- **WORK INSTRUCTIONS**:
Each line below should be restated exactly, with nothing dropped.

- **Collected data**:
● ● ● ● ●

Task: estimate the HSE06 hybrid DFT result for AuInTe$_4$ (C2/m) (+3% biaxial strain in the (001) plane) (remark: doubtful: the cell's symmetry or starting geometry may have kept it from a lower structure).
Answer: volume 29.6 Å³ per atom

Q: What does PBEsol+DMFT give for TaNb$_2$VN$_4$ (Pmm2)?
A: The largest long-lived d-shell local moment in the paramagnetic state is 0.058 μB, the maximum short-time (τ = 0) d-shell moment is 1.675 μB and the quasiparticle mass enhancement factor m*/m$_b$ is 1.132.

Q: What does DFT (PBEsol) give for PbCdSn$_2$Se$_4$ (C2/m) (+3% biaxial strain in the (010) plane, other dimensions held) (remark: without LO-TO splitting)?
A: The highest optical phonon frequency at Γ is 142 cm⁻¹.

Task: estimate the DD-RSH-CAM result for Li$_2$GaBS$_4$ (I$\bar{4}$).
Answer: calculated E$_{gap}$ 4.69 eV

Q: What does DFT (PBEsol) give for Cs$_2$Pt$_3$Se$_4$ (Fmmm)?
A: The volume is 28.7 Å³ per atom.

Q: What does r2SCAN meta-GGA give for Gd3GaO (Pm-3m) (-1.2% uniaxial strain along [001]) (remark: not the ground state)?
A: The lowest zone-centre optic mode frequency (negative when imaginary) is 81.57 cm⁻¹.

Q: What does DFT-LDA give for ordered CdSe$_{0.5}$Te$_{0.5}$ (P$\bar{4}$m2)?
A: The volume is 29.7 Å³ per atom.

Q: What does PBE0+SOC give for ordered InAs$_{0.25}$P$_{0.25}$Sb$_{0.5}$ (I$\bar{4}$)?
A: The calculated E$_{gap}$ is 0.93 eV.

Q: What does MS0 give for Ba$_3$Hf$_3$Sb$_2$P$_4$ (P$\bar{1}$)?
A: The calculated E$_{gap}$ is 0.00 eV.

Q: What does rVV10 give for HfSn$_3$S$_3$Se$_5$ (P3m1)?
A: The lowest zone-centre optic mode frequency (negative when imaginary) is 14.76 cm⁻¹.

Task: estimate the DFT (PBEsol) result for SnGe3O8 (Immm).
Answer: calculated E$_{gap}$ 1.20 eV

Q: What does DFT (PBEsol) give for Be2Zn3STe4 (R3m)?
A: The bulk modulus B is 57 GPa.

Q: What does r2SCAN meta-GGA give for La$_2$InCd (P4/mmm)?
A: The density of electronic states g(E) within roughly 0.2 eV on either side of the Fermi level is 0.999 states/eV per atom and the mean Fermi speed is 2.574 10⁵ m/s.

Task: estimate the DFT (PBEsol) result for Ca$_3$Ga$_2$O$_6$ (I4/mmm) (at 6 GPa).
Answer: calculated E$_{gap}$ 1.85 eV

Task: estimate the HSE06 hybrid DFT result for TiW (Fd-3m) (on the lattice of VW).
Answer: calculated E$_{gap}$ 0.00 eV

Q: What does DFT (PBEsol) give for MgCu4P2 (P42/mnm) (-0.8% biaxial strain in the (001) plane) (remark: without LO-TO splitting)?
A: The highest optical phonon frequency at Γ is 375 cm⁻¹.

Task: estimate the HSE06 hybrid DFT result for RuTiAl (I4mm).
Answer: density of electronic states g(E) within roughly 0.4 eV on either side of the Fermi level 0.252 states/eV per atom, spin polarization near E$_F$ 60.95 %, Γ-point frequency of the computational cell's topmost phonon branch 401.3 cm⁻¹, largest on-site spin moment 0.702 μB and E$_{mix}$ (ref. RuAl$_2$ and RuTi$_2$, both I4/mmm) -11.63 meV per atom

Q: What does r2SCAN meta-GGA give for Zr$_3$P$_2$O$_3$ (Cmcm)?
A: The volume is 17.7 Å³ per atom.

Task: estimate the r2SCAN-L result for MoCoPt$_2$ (Cmcm) (remark: doubtful: it includes the strain energy of another functional's geometry).
Answer: E$_{form}$ -0.14 eV atom⁻¹

Q: What does HSE12s+SOC give for VNb2CN2 (Amm2) (on the lattice of TaNb2CN2)?
A: The calculated E$_{gap}$ is 0.00 eV.

Q: What does SG4 give for ScAgCuIn (F$\bar{4}$3m)?
A: The volume is 17.3 Å³ per atom.

Q: What does r2SCAN meta-GGA give for SnAg2BeTe4 (I-4, #82)?
A: The directionally averaged hole effective mass (harmonic mean) is 0.256 m₀ and the Γ-point frequency of the computational cell's topmost phonon branch is 419.6 cm⁻¹.

Q: What does PET-MAD-S 1.6 (machine-learned potential) give for ordered GaP$_{0.2}$Sb$_{0.8}$ (Imm2)?
A: The volume is 27.0 Å³ per atom.

Task: estimate the DFT (PBEsol) result for Hf2ZrPtS8 (C2/m).
Answer: lowest zone-centre optic mode frequency (negative when imaginary) -107.1 cm⁻¹

Q: What does r2SCAN meta-GGA give for Zn5S4Se (R3m)?
A: The directionally averaged hole effective mass (harmonic mean) is 0.431 m₀.

Task: estimate the DFT (PBEsol) result for Sc4O2SbTe (P-6m2).
Answer: bulk resistivity at room temperature 45.1 micro-ohm cm

Task: estimate the r2SCAN meta-GGA result for PdIn$_2$F$_6$ (Fm$\bar{3}$m).
Answer: directionally averaged hole effective mass (harmonic mean) 1.692 m₀

Task: estimate the PET-OMat-S+D3(BJ) (machine-learned potential) result for Ba$_3$B$_2$Ti$_3$O$_{12}$ (P$\bar{6}$2m) (-0.8% biaxial strain in the (0001) plane).
Answer: strain energy E$_s$ 1.424 meV per atom and mean in-plane stress (negative in compression) -2.211 GPa

Task: estimate the PET-OMAD-S+D3(BJ) (machine-learned potential) result for Na2HgCl4 (Cmmm).
Answer: shear modulus (VRH average) 10.51 GPa, Young's modulus (Voigt–Reuss–Hill average) 26.52 GPa, Γ-point frequency of the computational cell's topmost phonon branch 220.6 cm⁻¹, Poisson's ratio (Voigt–Reuss–Hill average) 0.262, polycrystalline longitudinal sound velocity 2.883 km s⁻¹ and shear sound speed (polycrystalline) 1.636 km s⁻¹

Q: What does HSE06 hybrid DFT give for TaSi4C5 (Cm)?
A: The density of electronic states g(E) within roughly 0.2 eV on either side of the Fermi level is 0.105 states/eV per atom.

Task: estimate the SevenNet-0 (machine-learned potential) result for HfPt$_8$ (I4/mmm).
Answer: E$_{form}$ -0.52 eV atom⁻¹

Q: What does HSE12 give for In$_2$GaSb$_3$ (P3m1)?
A: The volume is 32.7 Å³ per atom.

● ● ● ● ●

- **THE ANSWER**:
Task: estimate the HSE06 hybrid DFT result for AuInTe$_4$ (C2/m) (+3% biaxial strain in the (001) plane) (remark: doubtful: the cell's symmetry or starting geometry may have kept it from a lower structure).
Answer: volume 29.6 Å³ per atom

Q: What does PBEsol+DMFT give for TaNb$_2$VN$_4$ (Pmm2)?
A: The largest long-lived d-shell local moment in the paramagnetic state is 0.058 μB, the maximum short-time (τ = 0) d-shell moment is 1.675 μB and the quasiparticle mass enhancement factor m*/m$_b$ is 1.132.

Q: What does DFT (PBEsol) give for PbCdSn$_2$Se$_4$ (C2/m) (+3% biaxial strain in the (010) plane, other dimensions held) (remark: without LO-TO splitting)?
A: The highest optical phonon frequency at Γ is 142 cm⁻¹.

Task: estimate the DD-RSH-CAM result for Li$_2$GaBS$_4$ (I$\bar{4}$).
Answer: calculated E$_{gap}$ 4.69 eV

Q: What does DFT (PBEsol) give for Cs$_2$Pt$_3$Se$_4$ (Fmmm)?
A: The volume is 28.7 Å³ per atom.

Q: What does r2SCAN meta-GGA give for Gd3GaO (Pm-3m) (-1.2% uniaxial strain along [001]) (remark: not the ground state)?
A: The lowest zone-centre optic mode frequency (negative when imaginary) is 81.57 cm⁻¹.

Q: What does DFT-LDA give for ordered CdSe$_{0.5}$Te$_{0.5}$ (P$\bar{4}$m2)?
A: The volume is 29.7 Å³ per atom.

Q: What does PBE0+SOC give for ordered InAs$_{0.25}$P$_{0.25}$Sb$_{0.5}$ (I$\bar{4}$)?
A: The calculated E$_{gap}$ is 0.93 eV.

Q: What does MS0 give for Ba$_3$Hf$_3$Sb$_2$P$_4$ (P$\bar{1}$)?
A: The calculated E$_{gap}$ is 0.00 eV.

Q: What does rVV10 give for HfSn$_3$S$_3$Se$_5$ (P3m1)?
A: The lowest zone-centre optic mode frequency (negative when imaginary) is 14.76 cm⁻¹.

Task: estimate the DFT (PBEsol) result for SnGe3O8 (Immm).
Answer: calculated E$_{gap}$ 1.20 eV

Q: What does DFT (PBEsol) give for Be2Zn3STe4 (R3m)?
A: The bulk modulus B is 57 GPa.

Q: What does r2SCAN meta-GGA give for La$_2$InCd (P4/mmm)?
A: The density of electronic states g(E) within roughly 0.2 eV on either side of the Fermi level is 0.999 states/eV per atom and the mean Fermi speed is 2.574 10⁵ m/s.

Task: estimate the DFT (PBEsol) result for Ca$_3$Ga$_2$O$_6$ (I4/mmm) (at 6 GPa).
Answer: calculated E$_{gap}$ 1.85 eV

Task: estimate the HSE06 hybrid DFT result for TiW (Fd-3m) (on the lattice of VW).
Answer: calculated E$_{gap}$ 0.00 eV

Q: What does DFT (PBEsol) give for MgCu4P2 (P42/mnm) (-0.8% biaxial strain in the (001) plane) (remark: without LO-TO splitting)?
A: The highest optical phonon frequency at Γ is 375 cm⁻¹.

Task: estimate the HSE06 hybrid DFT result for RuTiAl (I4mm).
Answer: density of electronic states g(E) within roughly 0.4 eV on either side of the Fermi level 0.252 states/eV per atom, spin polarization near E$_F$ 60.95 %, Γ-point frequency of the computational cell's topmost phonon branch 401.3 cm⁻¹, largest on-site spin moment 0.702 μB and E$_{mix}$ (ref. RuAl$_2$ and RuTi$_2$, both I4/mmm) -11.63 meV per atom

Q: What does r2SCAN meta-GGA give for Zr$_3$P$_2$O$_3$ (Cmcm)?
A: The volume is 17.7 Å³ per atom.

Task: estimate the r2SCAN-L result for MoCoPt$_2$ (Cmcm) (remark: doubtful: it includes the strain energy of another functional's geometry).
Answer: E$_{form}$ -0.14 eV atom⁻¹

Q: What does HSE12s+SOC give for VNb2CN2 (Amm2) (on the lattice of TaNb2CN2)?
A: The calculated E$_{gap}$ is 0.00 eV.

Q: What does SG4 give for ScAgCuIn (F$\bar{4}$3m)?
A: The volume is 17.3 Å³ per atom.

Q: What does r2SCAN meta-GGA give for SnAg2BeTe4 (I-4, #82)?
A: The directionally averaged hole effective mass (harmonic mean) is 0.256 m₀ and the Γ-point frequency of the computational cell's topmost phonon branch is 419.6 cm⁻¹.

Q: What does PET-MAD-S 1.6 (machine-learned potential) give for ordered GaP$_{0.2}$Sb$_{0.8}$ (Imm2)?
A: The volume is 27.0 Å³ per atom.

Task: estimate the DFT (PBEsol) result for Hf2ZrPtS8 (C2/m).
Answer: lowest zone-centre optic mode frequency (negative when imaginary) -107.1 cm⁻¹

Q: What does r2SCAN meta-GGA give for Zn5S4Se (R3m)?
A: The directionally averaged hole effective mass (harmonic mean) is 0.431 m₀.

Task: estimate the DFT (PBEsol) result for Sc4O2SbTe (P-6m2).
Answer: bulk resistivity at room temperature 45.1 micro-ohm cm

Task: estimate the r2SCAN meta-GGA result for PdIn$_2$F$_6$ (Fm$\bar{3}$m).
Answer: directionally averaged hole effective mass (harmonic mean) 1.692 m₀

Task: estimate the PET-OMat-S+D3(BJ) (machine-learned potential) result for Ba$_3$B$_2$Ti$_3$O$_{12}$ (P$\bar{6}$2m) (-0.8% biaxial strain in the (0001) plane).
Answer: strain energy E$_s$ 1.424 meV per atom and mean in-plane stress (negative in compression) -2.211 GPa

Task: estimate the PET-OMAD-S+D3(BJ) (machine-learned potential) result for Na2HgCl4 (Cmmm).
Answer: shear modulus (VRH average) 10.51 GPa, Young's modulus (Voigt–Reuss–Hill average) 26.52 GPa, Γ-point frequency of the computational cell's topmost phonon branch 220.6 cm⁻¹, Poisson's ratio (Voigt–Reuss–Hill average) 0.262, polycrystalline longitudinal sound velocity 2.883 km s⁻¹ and shear sound speed (polycrystalline) 1.636 km s⁻¹

Q: What does HSE06 hybrid DFT give for TaSi4C5 (Cm)?
A: The density of electronic states g(E) within roughly 0.2 eV on either side of the Fermi level is 0.105 states/eV per atom.

Task: estimate the SevenNet-0 (machine-learned potential) result for HfPt$_8$ (I4/mmm).
Answer: E$_{form}$ -0.52 eV atom⁻¹

Q: What does HSE12 give for In$_2$GaSb$_3$ (P3m1)?
A: The volume is 32.7 Å³ per atom.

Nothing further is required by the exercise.